● **WHAT THIS TASK INVOLVES**
When you write out the material, keep every line exactly as it is.

● **DATASET EXCERPT**
Simulation summary

Crystal, Symmetry, Method, E_f [eV/atom]
Cu2Be2O5, P2221, r2SCAN, -1.55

● **REPLY TO THE EXERCISE**
Simulation summary

Crystal, Symmetry, Method, E_f [eV/atom]
Cu2Be2O5, P2221, r2SCAN, -1.55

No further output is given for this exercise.